— What you are asked to do —
Copy out the data below verbatim.

################

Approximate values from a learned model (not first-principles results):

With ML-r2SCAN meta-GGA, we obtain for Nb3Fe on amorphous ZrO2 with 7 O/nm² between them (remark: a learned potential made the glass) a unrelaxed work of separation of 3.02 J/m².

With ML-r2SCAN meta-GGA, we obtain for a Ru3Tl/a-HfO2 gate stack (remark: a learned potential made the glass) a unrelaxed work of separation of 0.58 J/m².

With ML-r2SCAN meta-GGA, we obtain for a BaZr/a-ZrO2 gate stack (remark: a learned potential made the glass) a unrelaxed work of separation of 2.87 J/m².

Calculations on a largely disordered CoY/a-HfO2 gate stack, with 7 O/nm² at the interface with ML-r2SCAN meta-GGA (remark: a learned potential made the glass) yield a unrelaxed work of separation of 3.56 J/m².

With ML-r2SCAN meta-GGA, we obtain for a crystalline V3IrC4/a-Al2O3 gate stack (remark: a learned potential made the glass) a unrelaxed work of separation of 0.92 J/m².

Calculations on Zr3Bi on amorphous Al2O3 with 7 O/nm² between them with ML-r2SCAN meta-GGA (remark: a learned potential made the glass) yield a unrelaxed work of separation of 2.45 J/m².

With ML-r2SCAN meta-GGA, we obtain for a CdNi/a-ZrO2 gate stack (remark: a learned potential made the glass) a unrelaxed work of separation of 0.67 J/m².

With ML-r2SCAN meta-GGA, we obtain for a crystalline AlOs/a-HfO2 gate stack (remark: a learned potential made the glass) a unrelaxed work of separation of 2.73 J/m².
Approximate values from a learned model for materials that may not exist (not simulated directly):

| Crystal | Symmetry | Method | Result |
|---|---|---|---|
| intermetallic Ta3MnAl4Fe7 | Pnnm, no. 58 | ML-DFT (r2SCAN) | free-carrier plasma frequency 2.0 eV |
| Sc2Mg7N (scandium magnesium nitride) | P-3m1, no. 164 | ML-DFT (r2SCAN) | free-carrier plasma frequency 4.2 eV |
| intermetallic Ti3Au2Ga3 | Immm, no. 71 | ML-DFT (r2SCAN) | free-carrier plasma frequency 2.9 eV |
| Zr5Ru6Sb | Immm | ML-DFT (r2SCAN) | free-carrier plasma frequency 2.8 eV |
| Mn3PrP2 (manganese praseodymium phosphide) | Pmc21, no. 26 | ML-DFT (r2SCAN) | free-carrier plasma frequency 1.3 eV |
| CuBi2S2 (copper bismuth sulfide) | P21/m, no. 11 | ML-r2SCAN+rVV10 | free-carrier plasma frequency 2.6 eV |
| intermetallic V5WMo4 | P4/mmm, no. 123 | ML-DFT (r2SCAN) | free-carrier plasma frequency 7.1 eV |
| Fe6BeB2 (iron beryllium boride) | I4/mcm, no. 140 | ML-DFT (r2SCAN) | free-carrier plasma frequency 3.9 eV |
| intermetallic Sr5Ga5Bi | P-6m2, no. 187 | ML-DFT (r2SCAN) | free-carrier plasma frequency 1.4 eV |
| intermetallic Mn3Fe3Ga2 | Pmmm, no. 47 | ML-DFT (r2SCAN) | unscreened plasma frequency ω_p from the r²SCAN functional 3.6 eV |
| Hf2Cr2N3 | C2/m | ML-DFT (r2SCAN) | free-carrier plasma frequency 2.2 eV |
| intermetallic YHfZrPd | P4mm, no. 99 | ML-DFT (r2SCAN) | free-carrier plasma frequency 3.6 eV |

################

— Answer to the exercise —
Approximate values from a learned model (not first-principles results):

With ML-r2SCAN meta-GGA, we obtain for Nb3Fe on amorphous ZrO2 with 7 O/nm² between them (remark: a learned potential made the glass) a unrelaxed work of separation of 3.02 J/m².

With ML-r2SCAN meta-GGA, we obtain for a Ru3Tl/a-HfO2 gate stack (remark: a learned potential made the glass) a unrelaxed work of separation of 0.58 J/m².

With ML-r2SCAN meta-GGA, we obtain for a BaZr/a-ZrO2 gate stack (remark: a learned potential made the glass) a unrelaxed work of separation of 2.87 J/m².

Calculations on a largely disordered CoY/a-HfO2 gate stack, with 7 O/nm² at the interface with ML-r2SCAN meta-GGA (remark: a learned potential made the glass) yield a unrelaxed work of separation of 3.56 J/m².

With ML-r2SCAN meta-GGA, we obtain for a crystalline V3IrC4/a-Al2O3 gate stack (remark: a learned potential made the glass) a unrelaxed work of separation of 0.92 J/m².

Calculations on Zr3Bi on amorphous Al2O3 with 7 O/nm² between them with ML-r2SCAN meta-GGA (remark: a learned potential made the glass) yield a unrelaxed work of separation of 2.45 J/m².

With ML-r2SCAN meta-GGA, we obtain for a CdNi/a-ZrO2 gate stack (remark: a learned potential made the glass) a unrelaxed work of separation of 0.67 J/m².

With ML-r2SCAN meta-GGA, we obtain for a crystalline AlOs/a-HfO2 gate stack (remark: a learned potential made the glass) a unrelaxed work of separation of 2.73 J/m².
Approximate values from a learned model for materials that may not exist (not simulated directly):

| Crystal | Symmetry | Method | Result |
|---|---|---|---|
| intermetallic Ta3MnAl4Fe7 | Pnnm, no. 58 | ML-DFT (r2SCAN) | free-carrier plasma frequency 2.0 eV |
| Sc2Mg7N (scandium magnesium nitride) | P-3m1, no. 164 | ML-DFT (r2SCAN) | free-carrier plasma frequency 4.2 eV |
| intermetallic Ti3Au2Ga3 | Immm, no. 71 | ML-DFT (r2SCAN) | free-carrier plasma frequency 2.9 eV |
| Zr5Ru6Sb | Immm | ML-DFT (r2SCAN) | free-carrier plasma frequency 2.8 eV |
| Mn3PrP2 (manganese praseodymium phosphide) | Pmc21, no. 26 | ML-DFT (r2SCAN) | free-carrier plasma frequency 1.3 eV |
| CuBi2S2 (copper bismuth sulfide) | P21/m, no. 11 | ML-r2SCAN+rVV10 | free-carrier plasma frequency 2.6 eV |
| intermetallic V5WMo4 | P4/mmm, no. 123 | ML-DFT (r2SCAN) | free-carrier plasma frequency 7.1 eV |
| Fe6BeB2 (iron beryllium boride) | I4/mcm, no. 140 | ML-DFT (r2SCAN) | free-carrier plasma frequency 3.9 eV |
| intermetallic Sr5Ga5Bi | P-6m2, no. 187 | ML-DFT (r2SCAN) | free-carrier plasma frequency 1.4 eV |
| intermetallic Mn3Fe3Ga2 | Pmmm, no. 47 | ML-DFT (r2SCAN) | unscreened plasma frequency ω_p from the r²SCAN functional 3.6 eV |
| Hf2Cr2N3 | C2/m | ML-DFT (r2SCAN) | free-carrier plasma frequency 2.2 eV |
| intermetallic YHfZrPd | P4mm, no. 99 | ML-DFT (r2SCAN) | free-carrier plasma frequency 3.6 eV |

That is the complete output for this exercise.